# WORK INSTRUCTIONS
Every line of the following records that includes "monoclinic" should be copied.

★ ★ ★ ★ ★ ★ ★

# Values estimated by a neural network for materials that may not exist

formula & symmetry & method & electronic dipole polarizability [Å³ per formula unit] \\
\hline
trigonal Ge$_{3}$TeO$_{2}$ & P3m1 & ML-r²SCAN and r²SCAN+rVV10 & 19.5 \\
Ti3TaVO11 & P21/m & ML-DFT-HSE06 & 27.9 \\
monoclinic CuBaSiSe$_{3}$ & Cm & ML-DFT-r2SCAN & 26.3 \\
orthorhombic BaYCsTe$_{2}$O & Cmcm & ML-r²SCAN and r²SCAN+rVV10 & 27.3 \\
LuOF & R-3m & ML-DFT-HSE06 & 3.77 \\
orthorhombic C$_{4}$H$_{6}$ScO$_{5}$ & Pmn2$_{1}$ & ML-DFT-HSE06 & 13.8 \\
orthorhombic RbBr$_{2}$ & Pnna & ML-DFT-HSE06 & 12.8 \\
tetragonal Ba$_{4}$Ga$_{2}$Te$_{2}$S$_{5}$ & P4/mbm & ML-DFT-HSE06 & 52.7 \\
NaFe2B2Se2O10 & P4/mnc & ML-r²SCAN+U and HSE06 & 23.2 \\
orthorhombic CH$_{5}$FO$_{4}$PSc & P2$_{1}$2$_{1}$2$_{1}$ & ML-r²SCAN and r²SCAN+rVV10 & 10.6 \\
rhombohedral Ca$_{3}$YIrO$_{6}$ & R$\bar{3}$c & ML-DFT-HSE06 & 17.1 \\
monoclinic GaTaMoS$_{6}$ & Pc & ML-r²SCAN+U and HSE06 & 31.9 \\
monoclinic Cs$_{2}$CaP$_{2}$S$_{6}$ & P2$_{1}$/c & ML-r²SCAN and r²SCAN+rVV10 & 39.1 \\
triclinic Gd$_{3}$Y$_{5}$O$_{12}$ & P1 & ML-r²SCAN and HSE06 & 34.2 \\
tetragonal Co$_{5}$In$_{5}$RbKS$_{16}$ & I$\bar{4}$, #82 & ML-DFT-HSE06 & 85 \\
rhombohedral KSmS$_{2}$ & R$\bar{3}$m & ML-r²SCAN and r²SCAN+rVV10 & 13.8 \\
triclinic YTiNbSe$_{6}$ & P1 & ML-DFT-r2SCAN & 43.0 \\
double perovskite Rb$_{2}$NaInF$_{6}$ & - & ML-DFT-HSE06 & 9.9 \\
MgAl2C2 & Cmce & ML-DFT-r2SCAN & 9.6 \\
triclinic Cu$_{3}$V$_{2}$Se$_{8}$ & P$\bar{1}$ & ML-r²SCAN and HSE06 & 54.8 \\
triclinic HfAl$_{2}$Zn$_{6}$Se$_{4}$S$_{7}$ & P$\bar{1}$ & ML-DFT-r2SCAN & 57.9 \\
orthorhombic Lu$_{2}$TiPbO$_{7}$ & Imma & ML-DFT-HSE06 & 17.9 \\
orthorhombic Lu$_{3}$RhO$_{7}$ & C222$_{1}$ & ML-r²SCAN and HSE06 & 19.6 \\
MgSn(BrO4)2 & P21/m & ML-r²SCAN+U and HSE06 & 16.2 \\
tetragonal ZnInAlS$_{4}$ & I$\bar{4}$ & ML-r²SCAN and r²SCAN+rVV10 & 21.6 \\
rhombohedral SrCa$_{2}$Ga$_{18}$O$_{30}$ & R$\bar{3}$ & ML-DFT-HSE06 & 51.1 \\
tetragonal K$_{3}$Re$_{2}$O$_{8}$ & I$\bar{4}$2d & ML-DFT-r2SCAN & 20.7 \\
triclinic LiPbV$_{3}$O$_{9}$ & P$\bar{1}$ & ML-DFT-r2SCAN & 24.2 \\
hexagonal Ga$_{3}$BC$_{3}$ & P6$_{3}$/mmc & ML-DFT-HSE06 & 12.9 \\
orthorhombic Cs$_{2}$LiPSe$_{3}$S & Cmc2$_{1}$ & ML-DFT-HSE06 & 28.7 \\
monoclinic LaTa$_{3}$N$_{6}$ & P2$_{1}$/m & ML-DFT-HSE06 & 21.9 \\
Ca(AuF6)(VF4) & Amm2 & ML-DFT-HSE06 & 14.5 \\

★ ★ ★ ★ ★ ★ ★

# REPLY
monoclinic CuBaSiSe$_{3}$ & Cm & ML-DFT-r2SCAN & 26.3 \\
monoclinic GaTaMoS$_{6}$ & Pc & ML-r²SCAN+U and HSE06 & 31.9 \\
monoclinic Cs$_{2}$CaP$_{2}$S$_{6}$ & P2$_{1}$/c & ML-r²SCAN and r²SCAN+rVV10 & 39.1 \\
monoclinic LaTa$_{3}$N$_{6}$ & P2$_{1}$/m & ML-DFT-HSE06 & 21.9 \\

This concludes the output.